What you have to do: Copy every entry. Do not alter a single word.

Provided information:
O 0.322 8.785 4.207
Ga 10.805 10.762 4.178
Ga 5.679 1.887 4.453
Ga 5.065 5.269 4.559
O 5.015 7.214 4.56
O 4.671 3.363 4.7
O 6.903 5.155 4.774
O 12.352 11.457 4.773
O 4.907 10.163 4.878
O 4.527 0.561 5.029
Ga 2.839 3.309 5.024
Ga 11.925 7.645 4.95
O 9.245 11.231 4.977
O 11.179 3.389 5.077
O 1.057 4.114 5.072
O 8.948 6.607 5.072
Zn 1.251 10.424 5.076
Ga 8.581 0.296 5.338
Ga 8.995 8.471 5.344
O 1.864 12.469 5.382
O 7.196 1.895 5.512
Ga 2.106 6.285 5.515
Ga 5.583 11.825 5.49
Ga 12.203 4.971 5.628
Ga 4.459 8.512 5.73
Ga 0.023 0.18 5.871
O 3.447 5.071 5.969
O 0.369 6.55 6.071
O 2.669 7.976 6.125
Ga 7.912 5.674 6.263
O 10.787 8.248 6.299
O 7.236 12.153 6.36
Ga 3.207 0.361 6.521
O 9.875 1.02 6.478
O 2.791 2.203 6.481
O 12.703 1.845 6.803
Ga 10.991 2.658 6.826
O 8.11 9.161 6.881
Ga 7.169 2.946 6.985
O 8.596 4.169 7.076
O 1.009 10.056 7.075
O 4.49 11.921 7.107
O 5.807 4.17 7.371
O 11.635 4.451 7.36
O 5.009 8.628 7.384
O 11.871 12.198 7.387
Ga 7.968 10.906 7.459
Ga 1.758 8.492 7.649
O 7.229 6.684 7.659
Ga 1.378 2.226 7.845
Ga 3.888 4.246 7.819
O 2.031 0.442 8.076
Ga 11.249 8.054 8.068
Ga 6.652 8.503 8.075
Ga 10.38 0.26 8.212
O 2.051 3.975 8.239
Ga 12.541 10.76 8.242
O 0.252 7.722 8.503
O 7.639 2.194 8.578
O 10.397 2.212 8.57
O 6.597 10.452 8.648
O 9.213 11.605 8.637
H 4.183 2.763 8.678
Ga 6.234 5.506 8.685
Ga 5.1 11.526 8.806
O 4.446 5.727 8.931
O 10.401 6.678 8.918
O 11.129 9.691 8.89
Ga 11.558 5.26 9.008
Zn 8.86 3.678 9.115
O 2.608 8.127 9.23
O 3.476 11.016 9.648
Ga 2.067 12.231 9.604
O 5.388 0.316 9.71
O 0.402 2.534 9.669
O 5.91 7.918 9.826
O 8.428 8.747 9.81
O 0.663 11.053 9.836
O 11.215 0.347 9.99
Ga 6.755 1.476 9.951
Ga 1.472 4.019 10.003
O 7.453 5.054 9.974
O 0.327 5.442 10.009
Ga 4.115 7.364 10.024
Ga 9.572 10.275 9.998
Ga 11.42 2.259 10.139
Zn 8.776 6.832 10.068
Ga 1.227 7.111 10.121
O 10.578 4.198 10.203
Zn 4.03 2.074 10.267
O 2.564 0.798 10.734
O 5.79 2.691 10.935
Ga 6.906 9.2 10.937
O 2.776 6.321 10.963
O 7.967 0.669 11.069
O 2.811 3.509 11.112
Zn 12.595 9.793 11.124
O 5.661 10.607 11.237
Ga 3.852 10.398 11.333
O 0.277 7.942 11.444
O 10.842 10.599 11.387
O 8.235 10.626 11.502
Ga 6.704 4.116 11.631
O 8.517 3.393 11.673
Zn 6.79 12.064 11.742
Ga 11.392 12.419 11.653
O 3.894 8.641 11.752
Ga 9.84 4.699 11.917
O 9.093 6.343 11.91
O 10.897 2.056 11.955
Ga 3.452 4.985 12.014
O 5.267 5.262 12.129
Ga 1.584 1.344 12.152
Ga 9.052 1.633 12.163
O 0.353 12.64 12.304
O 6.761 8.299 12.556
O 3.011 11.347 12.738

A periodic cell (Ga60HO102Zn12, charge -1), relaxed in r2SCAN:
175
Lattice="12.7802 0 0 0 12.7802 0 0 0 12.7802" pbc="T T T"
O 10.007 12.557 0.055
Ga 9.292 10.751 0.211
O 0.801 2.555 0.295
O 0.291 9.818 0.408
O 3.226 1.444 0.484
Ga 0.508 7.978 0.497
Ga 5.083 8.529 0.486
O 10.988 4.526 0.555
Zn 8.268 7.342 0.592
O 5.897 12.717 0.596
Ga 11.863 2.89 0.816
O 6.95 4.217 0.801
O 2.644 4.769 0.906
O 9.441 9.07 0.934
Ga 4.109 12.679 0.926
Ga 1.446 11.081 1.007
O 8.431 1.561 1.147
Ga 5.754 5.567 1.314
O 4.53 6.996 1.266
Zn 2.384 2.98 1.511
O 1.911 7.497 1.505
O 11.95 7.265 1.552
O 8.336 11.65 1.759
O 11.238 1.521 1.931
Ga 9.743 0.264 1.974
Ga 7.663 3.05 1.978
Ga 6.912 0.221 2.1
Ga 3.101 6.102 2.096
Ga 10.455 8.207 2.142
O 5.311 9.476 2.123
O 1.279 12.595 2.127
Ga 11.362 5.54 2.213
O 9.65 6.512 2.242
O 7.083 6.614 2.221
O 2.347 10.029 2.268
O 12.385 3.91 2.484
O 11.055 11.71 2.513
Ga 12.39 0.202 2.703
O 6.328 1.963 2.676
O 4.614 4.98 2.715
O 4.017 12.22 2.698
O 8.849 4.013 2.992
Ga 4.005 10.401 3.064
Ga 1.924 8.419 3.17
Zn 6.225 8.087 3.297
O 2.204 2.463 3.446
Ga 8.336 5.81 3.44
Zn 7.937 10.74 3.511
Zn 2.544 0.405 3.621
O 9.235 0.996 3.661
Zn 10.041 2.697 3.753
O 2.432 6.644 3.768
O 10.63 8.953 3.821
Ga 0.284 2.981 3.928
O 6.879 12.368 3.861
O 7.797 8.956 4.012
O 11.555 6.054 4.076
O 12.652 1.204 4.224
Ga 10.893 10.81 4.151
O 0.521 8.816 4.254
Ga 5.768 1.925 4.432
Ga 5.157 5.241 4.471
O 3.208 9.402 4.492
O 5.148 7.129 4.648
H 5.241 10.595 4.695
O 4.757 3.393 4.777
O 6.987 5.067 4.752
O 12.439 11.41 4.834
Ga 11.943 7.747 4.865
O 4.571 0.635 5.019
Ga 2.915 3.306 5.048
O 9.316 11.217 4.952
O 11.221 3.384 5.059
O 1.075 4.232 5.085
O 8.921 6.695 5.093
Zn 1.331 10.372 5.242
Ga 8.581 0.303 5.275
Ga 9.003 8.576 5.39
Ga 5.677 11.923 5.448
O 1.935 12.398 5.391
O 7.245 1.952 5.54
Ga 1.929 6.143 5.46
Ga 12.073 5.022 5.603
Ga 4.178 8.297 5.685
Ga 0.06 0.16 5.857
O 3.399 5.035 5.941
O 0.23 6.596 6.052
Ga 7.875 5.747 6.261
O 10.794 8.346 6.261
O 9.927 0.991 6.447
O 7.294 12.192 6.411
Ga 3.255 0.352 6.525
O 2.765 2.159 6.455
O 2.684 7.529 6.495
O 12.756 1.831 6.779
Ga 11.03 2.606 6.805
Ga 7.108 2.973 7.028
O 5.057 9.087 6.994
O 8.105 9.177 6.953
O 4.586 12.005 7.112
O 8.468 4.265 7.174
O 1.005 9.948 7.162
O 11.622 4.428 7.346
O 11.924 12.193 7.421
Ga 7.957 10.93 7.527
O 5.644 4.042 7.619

Exercise result:
O 0.322 8.785 4.207
Ga 10.805 10.762 4.178
Ga 5.679 1.887 4.453
Ga 5.065 5.269 4.559
O 5.015 7.214 4.56
O 4.671 3.363 4.7
O 6.903 5.155 4.774
O 12.352 11.457 4.773
O 4.907 10.163 4.878
O 4.527 0.561 5.029
Ga 2.839 3.309 5.024
Ga 11.925 7.645 4.95
O 9.245 11.231 4.977
O 11.179 3.389 5.077
O 1.057 4.114 5.072
O 8.948 6.607 5.072
Zn 1.251 10.424 5.076
Ga 8.581 0.296 5.338
Ga 8.995 8.471 5.344
O 1.864 12.469 5.382
O 7.196 1.895 5.512
Ga 2.106 6.285 5.515
Ga 5.583 11.825 5.49
Ga 12.203 4.971 5.628
Ga 4.459 8.512 5.73
Ga 0.023 0.18 5.871
O 3.447 5.071 5.969
O 0.369 6.55 6.071
O 2.669 7.976 6.125
Ga 7.912 5.674 6.263
O 10.787 8.248 6.299
O 7.236 12.153 6.36
Ga 3.207 0.361 6.521
O 9.875 1.02 6.478
O 2.791 2.203 6.481
O 12.703 1.845 6.803
Ga 10.991 2.658 6.826
O 8.11 9.161 6.881
Ga 7.169 2.946 6.985
O 8.596 4.169 7.076
O 1.009 10.056 7.075
O 4.49 11.921 7.107
O 5.807 4.17 7.371
O 11.635 4.451 7.36
O 5.009 8.628 7.384
O 11.871 12.198 7.387
Ga 7.968 10.906 7.459
Ga 1.758 8.492 7.649
O 7.229 6.684 7.659
Ga 1.378 2.226 7.845
Ga 3.888 4.246 7.819
O 2.031 0.442 8.076
Ga 11.249 8.054 8.068
Ga 6.652 8.503 8.075
Ga 10.38 0.26 8.212
O 2.051 3.975 8.239
Ga 12.541 10.76 8.242
O 0.252 7.722 8.503
O 7.639 2.194 8.578
O 10.397 2.212 8.57
O 6.597 10.452 8.648
O 9.213 11.605 8.637
H 4.183 2.763 8.678
Ga 6.234 5.506 8.685
Ga 5.1 11.526 8.806
O 4.446 5.727 8.931
O 10.401 6.678 8.918
O 11.129 9.691 8.89
Ga 11.558 5.26 9.008
Zn 8.86 3.678 9.115
O 2.608 8.127 9.23
O 3.476 11.016 9.648
Ga 2.067 12.231 9.604
O 5.388 0.316 9.71
O 0.402 2.534 9.669
O 5.91 7.918 9.826
O 8.428 8.747 9.81
O 0.663 11.053 9.836
O 11.215 0.347 9.99
Ga 6.755 1.476 9.951
Ga 1.472 4.019 10.003
O 7.453 5.054 9.974
O 0.327 5.442 10.009
Ga 4.115 7.364 10.024
Ga 9.572 10.275 9.998
Ga 11.42 2.259 10.139
Zn 8.776 6.832 10.068
Ga 1.227 7.111 10.121
O 10.578 4.198 10.203
Zn 4.03 2.074 10.267
O 2.564 0.798 10.734
O 5.79 2.691 10.935
Ga 6.906 9.2 10.937
O 2.776 6.321 10.963
O 7.967 0.669 11.069
O 2.811 3.509 11.112
Zn 12.595 9.793 11.124
O 5.661 10.607 11.237
Ga 3.852 10.398 11.333
O 0.277 7.942 11.444
O 10.842 10.599 11.387
O 8.235 10.626 11.502
Ga 6.704 4.116 11.631
O 8.517 3.393 11.673
Zn 6.79 12.064 11.742
Ga 11.392 12.419 11.653
O 3.894 8.641 11.752
Ga 9.84 4.699 11.917
O 9.093 6.343 11.91
O 10.897 2.056 11.955
Ga 3.452 4.985 12.014
O 5.267 5.262 12.129
Ga 1.584 1.344 12.152
Ga 9.052 1.633 12.163
O 0.353 12.64 12.304
O 6.761 8.299 12.556
O 3.011 11.347 12.738

A periodic cell (Ga60HO102Zn12, charge -1), relaxed in r2SCAN:
175
Lattice="12.7802 0 0 0 12.7802 0 0 0 12.7802" pbc="T T T"
O 10.007 12.557 0.055
Ga 9.292 10.751 0.211
O 0.801 2.555 0.295
O 0.291 9.818 0.408
O 3.226 1.444 0.484
Ga 0.508 7.978 0.497
Ga 5.083 8.529 0.486
O 10.988 4.526 0.555
Zn 8.268 7.342 0.592
O 5.897 12.717 0.596
Ga 11.863 2.89 0.816
O 6.95 4.217 0.801
O 2.644 4.769 0.906
O 9.441 9.07 0.934
Ga 4.109 12.679 0.926
Ga 1.446 11.081 1.007
O 8.431 1.561 1.147
Ga 5.754 5.567 1.314
O 4.53 6.996 1.266
Zn 2.384 2.98 1.511
O 1.911 7.497 1.505
O 11.95 7.265 1.552
O 8.336 11.65 1.759
O 11.238 1.521 1.931
Ga 9.743 0.264 1.974
Ga 7.663 3.05 1.978
Ga 6.912 0.221 2.1
Ga 3.101 6.102 2.096
Ga 10.455 8.207 2.142
O 5.311 9.476 2.123
O 1.279 12.595 2.127
Ga 11.362 5.54 2.213
O 9.65 6.512 2.242
O 7.083 6.614 2.221
O 2.347 10.029 2.268
O 12.385 3.91 2.484
O 11.055 11.71 2.513
Ga 12.39 0.202 2.703
O 6.328 1.963 2.676
O 4.614 4.98 2.715
O 4.017 12.22 2.698
O 8.849 4.013 2.992
Ga 4.005 10.401 3.064
Ga 1.924 8.419 3.17
Zn 6.225 8.087 3.297
O 2.204 2.463 3.446
Ga 8.336 5.81 3.44
Zn 7.937 10.74 3.511
Zn 2.544 0.405 3.621
O 9.235 0.996 3.661
Zn 10.041 2.697 3.753
O 2.432 6.644 3.768
O 10.63 8.953 3.821
Ga 0.284 2.981 3.928
O 6.879 12.368 3.861
O 7.797 8.956 4.012
O 11.555 6.054 4.076
O 12.652 1.204 4.224
Ga 10.893 10.81 4.151
O 0.521 8.816 4.254
Ga 5.768 1.925 4.432
Ga 5.157 5.241 4.471
O 3.208 9.402 4.492
O 5.148 7.129 4.648
H 5.241 10.595 4.695
O 4.757 3.393 4.777
O 6.987 5.067 4.752
O 12.439 11.41 4.834
Ga 11.943 7.747 4.865
O 4.571 0.635 5.019
Ga 2.915 3.306 5.048
O 9.316 11.217 4.952
O 11.221 3.384 5.059
O 1.075 4.232 5.085
O 8.921 6.695 5.093
Zn 1.331 10.372 5.242
Ga 8.581 0.303 5.275
Ga 9.003 8.576 5.39
Ga 5.677 11.923 5.448
O 1.935 12.398 5.391
O 7.245 1.952 5.54
Ga 1.929 6.143 5.46
Ga 12.073 5.022 5.603
Ga 4.178 8.297 5.685
Ga 0.06 0.16 5.857
O 3.399 5.035 5.941
O 0.23 6.596 6.052
Ga 7.875 5.747 6.261
O 10.794 8.346 6.261
O 9.927 0.991 6.447
O 7.294 12.192 6.411
Ga 3.255 0.352 6.525
O 2.765 2.159 6.455
O 2.684 7.529 6.495
O 12.756 1.831 6.779
Ga 11.03 2.606 6.805
Ga 7.108 2.973 7.028
O 5.057 9.087 6.994
O 8.105 9.177 6.953
O 4.586 12.005 7.112
O 8.468 4.265 7.174
O 1.005 9.948 7.162
O 11.622 4.428 7.346
O 11.924 12.193 7.421
Ga 7.957 10.93 7.527
O 5.644 4.042 7.619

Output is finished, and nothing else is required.